Problem requirements: Search the material below for the word "electrodes". Copy every line where it is found.

Records for the task:
━━━━━━━━
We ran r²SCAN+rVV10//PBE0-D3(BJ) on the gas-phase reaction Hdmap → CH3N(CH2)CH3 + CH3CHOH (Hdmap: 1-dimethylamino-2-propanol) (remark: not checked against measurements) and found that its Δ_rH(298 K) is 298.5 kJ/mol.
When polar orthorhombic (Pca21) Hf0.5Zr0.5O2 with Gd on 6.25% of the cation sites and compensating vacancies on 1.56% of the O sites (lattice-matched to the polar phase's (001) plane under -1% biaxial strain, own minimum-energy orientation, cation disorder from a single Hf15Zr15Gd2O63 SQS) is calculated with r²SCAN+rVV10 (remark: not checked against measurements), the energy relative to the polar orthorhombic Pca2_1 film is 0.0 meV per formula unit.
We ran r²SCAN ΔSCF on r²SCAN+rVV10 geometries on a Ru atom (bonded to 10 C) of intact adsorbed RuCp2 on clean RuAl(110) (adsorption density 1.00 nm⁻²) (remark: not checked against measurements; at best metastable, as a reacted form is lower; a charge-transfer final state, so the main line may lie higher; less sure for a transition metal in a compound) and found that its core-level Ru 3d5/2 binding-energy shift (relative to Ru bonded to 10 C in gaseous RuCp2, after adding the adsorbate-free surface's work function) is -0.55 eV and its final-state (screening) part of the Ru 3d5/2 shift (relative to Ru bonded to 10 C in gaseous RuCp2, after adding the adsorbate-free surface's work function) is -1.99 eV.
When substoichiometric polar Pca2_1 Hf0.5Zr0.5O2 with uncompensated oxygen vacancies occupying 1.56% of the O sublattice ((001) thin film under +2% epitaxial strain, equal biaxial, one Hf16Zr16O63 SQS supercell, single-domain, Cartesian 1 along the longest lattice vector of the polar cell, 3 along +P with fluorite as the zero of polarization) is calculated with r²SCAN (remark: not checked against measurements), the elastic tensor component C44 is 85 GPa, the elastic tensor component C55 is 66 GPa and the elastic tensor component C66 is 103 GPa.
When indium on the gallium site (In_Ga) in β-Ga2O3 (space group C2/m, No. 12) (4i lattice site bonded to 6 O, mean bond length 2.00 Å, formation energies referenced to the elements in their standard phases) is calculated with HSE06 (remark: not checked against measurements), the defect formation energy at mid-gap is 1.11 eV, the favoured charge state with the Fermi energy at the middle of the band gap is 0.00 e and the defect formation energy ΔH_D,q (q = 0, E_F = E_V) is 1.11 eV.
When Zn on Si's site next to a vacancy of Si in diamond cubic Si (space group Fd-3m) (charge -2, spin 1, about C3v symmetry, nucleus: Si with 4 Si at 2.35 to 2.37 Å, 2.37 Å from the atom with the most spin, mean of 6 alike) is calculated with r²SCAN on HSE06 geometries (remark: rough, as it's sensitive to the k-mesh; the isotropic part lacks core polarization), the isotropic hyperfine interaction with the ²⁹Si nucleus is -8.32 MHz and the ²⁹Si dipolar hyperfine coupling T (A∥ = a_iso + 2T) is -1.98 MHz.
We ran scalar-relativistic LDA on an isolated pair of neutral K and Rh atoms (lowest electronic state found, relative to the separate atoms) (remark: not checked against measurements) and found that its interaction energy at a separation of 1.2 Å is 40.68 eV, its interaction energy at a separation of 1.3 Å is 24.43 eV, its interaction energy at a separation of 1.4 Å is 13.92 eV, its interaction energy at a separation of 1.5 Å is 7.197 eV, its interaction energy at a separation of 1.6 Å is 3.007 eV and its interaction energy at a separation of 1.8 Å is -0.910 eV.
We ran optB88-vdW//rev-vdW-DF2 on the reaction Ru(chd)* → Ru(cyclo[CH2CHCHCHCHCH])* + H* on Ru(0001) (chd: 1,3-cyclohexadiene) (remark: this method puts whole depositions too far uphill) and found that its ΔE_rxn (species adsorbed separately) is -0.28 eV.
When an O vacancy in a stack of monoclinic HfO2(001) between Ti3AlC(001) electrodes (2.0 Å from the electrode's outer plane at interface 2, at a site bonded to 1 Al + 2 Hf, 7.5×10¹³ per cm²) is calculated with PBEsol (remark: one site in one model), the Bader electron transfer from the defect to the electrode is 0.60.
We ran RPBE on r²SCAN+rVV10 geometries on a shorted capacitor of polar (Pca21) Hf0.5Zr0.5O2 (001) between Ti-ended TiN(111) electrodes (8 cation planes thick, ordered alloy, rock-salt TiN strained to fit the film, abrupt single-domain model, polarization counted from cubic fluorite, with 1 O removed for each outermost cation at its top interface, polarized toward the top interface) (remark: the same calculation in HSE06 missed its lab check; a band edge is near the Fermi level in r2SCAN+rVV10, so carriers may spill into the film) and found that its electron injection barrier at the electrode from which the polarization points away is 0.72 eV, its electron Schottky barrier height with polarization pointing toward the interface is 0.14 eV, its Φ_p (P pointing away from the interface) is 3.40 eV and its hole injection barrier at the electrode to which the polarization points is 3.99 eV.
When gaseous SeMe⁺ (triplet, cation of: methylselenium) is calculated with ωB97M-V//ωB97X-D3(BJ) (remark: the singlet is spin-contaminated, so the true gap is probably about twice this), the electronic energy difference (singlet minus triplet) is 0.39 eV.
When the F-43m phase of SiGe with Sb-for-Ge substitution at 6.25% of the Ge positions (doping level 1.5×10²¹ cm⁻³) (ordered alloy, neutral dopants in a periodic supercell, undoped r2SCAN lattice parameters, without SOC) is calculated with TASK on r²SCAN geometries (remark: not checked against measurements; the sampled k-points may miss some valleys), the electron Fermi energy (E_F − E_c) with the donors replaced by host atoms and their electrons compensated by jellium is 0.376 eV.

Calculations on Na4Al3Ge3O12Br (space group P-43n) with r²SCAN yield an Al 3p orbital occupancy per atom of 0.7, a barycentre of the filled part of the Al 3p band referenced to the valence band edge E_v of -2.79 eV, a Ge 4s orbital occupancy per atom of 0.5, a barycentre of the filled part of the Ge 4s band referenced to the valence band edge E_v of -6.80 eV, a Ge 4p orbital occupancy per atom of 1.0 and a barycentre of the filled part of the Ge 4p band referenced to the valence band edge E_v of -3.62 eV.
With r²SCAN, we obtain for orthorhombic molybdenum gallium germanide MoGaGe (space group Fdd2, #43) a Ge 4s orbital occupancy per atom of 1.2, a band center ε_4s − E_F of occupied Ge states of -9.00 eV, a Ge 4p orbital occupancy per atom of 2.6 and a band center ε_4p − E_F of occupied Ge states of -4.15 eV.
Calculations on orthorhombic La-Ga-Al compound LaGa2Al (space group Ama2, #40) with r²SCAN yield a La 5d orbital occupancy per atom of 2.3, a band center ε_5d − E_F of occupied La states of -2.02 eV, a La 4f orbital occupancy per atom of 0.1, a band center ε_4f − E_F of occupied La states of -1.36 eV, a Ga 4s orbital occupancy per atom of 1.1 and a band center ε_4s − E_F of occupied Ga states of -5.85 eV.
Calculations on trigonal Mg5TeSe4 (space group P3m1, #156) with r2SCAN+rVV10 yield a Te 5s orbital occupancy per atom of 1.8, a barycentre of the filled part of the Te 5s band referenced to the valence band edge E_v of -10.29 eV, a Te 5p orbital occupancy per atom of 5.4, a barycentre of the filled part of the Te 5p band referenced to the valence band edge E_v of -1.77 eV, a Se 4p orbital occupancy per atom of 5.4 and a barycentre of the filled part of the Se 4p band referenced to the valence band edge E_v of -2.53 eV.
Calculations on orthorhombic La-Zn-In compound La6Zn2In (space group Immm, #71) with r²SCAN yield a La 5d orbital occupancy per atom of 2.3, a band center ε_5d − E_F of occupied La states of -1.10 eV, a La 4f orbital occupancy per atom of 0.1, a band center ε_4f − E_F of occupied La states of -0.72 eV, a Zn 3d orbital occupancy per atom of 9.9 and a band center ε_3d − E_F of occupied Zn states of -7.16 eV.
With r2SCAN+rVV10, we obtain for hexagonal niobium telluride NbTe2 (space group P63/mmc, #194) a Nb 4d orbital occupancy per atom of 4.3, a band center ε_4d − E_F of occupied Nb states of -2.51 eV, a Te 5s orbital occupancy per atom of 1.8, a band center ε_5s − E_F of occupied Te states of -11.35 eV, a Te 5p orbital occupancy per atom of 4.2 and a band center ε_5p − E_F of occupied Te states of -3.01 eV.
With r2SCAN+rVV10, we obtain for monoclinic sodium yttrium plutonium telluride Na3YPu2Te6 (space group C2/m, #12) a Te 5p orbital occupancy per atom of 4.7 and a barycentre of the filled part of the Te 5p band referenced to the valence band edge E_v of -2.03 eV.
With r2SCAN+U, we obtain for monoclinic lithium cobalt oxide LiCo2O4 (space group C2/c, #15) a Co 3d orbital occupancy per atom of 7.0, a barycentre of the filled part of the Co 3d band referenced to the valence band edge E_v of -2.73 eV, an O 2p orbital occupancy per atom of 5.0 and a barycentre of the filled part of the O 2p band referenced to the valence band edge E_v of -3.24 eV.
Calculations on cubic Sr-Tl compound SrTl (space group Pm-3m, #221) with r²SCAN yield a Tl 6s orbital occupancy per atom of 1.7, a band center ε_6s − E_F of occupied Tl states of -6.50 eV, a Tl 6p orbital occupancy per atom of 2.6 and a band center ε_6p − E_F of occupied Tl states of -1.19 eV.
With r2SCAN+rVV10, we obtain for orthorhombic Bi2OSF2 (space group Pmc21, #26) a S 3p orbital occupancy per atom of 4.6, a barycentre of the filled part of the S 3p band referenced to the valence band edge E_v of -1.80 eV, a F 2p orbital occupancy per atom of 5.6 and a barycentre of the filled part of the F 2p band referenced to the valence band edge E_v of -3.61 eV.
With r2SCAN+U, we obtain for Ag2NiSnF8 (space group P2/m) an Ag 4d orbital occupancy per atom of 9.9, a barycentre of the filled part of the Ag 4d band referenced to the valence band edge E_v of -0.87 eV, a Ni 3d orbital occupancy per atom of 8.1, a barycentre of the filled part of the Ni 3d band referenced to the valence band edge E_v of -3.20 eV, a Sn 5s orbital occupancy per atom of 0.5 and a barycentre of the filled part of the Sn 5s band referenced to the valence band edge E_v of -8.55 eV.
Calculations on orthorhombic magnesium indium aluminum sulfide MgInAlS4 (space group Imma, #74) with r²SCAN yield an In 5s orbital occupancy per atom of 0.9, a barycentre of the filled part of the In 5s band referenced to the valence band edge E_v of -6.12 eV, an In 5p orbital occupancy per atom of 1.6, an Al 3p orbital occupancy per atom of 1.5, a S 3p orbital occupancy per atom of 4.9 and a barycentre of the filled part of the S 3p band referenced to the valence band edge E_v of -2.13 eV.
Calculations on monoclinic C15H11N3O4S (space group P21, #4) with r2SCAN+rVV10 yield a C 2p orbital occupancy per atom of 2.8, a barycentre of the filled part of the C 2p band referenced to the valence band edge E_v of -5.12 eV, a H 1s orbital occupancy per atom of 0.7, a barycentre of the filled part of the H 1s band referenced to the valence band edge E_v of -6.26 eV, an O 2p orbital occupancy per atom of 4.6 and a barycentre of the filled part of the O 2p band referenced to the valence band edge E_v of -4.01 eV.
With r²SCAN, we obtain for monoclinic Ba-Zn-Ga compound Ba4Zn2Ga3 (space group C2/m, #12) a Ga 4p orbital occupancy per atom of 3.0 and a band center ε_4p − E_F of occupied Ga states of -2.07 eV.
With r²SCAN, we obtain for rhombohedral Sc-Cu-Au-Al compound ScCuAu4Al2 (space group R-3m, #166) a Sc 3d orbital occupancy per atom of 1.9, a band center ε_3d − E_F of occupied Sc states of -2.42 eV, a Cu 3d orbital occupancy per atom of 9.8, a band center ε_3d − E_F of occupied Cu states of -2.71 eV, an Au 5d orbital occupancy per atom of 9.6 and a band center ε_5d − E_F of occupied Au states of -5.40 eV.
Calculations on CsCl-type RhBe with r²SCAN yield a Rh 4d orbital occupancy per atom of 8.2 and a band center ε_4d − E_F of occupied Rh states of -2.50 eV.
━━━━━━━━
Answer for the task:
When an O vacancy in a stack of monoclinic HfO2(001) between Ti3AlC(001) electrodes (2.0 Å from the electrode's outer plane at interface 2, at a site bonded to 1 Al + 2 Hf, 7.5×10¹³ per cm²) is calculated with PBEsol (remark: one site in one model), the Bader electron transfer from the defect to the electrode is 0.60.
We ran RPBE on r²SCAN+rVV10 geometries on a shorted capacitor of polar (Pca21) Hf0.5Zr0.5O2 (001) between Ti-ended TiN(111) electrodes (8 cation planes thick, ordered alloy, rock-salt TiN strained to fit the film, abrupt single-domain model, polarization counted from cubic fluorite, with 1 O removed for each outermost cation at its top interface, polarized toward the top interface) (remark: the same calculation in HSE06 missed its lab check; a band edge is near the Fermi level in r2SCAN+rVV10, so carriers may spill into the film) and found that its electron injection barrier at the electrode from which the polarization points away is 0.72 eV, its electron Schottky barrier height with polarization pointing toward the interface is 0.14 eV, its Φ_p (P pointing away from the interface) is 3.40 eV and its hole injection barrier at the electrode to which the polarization points is 3.99 eV.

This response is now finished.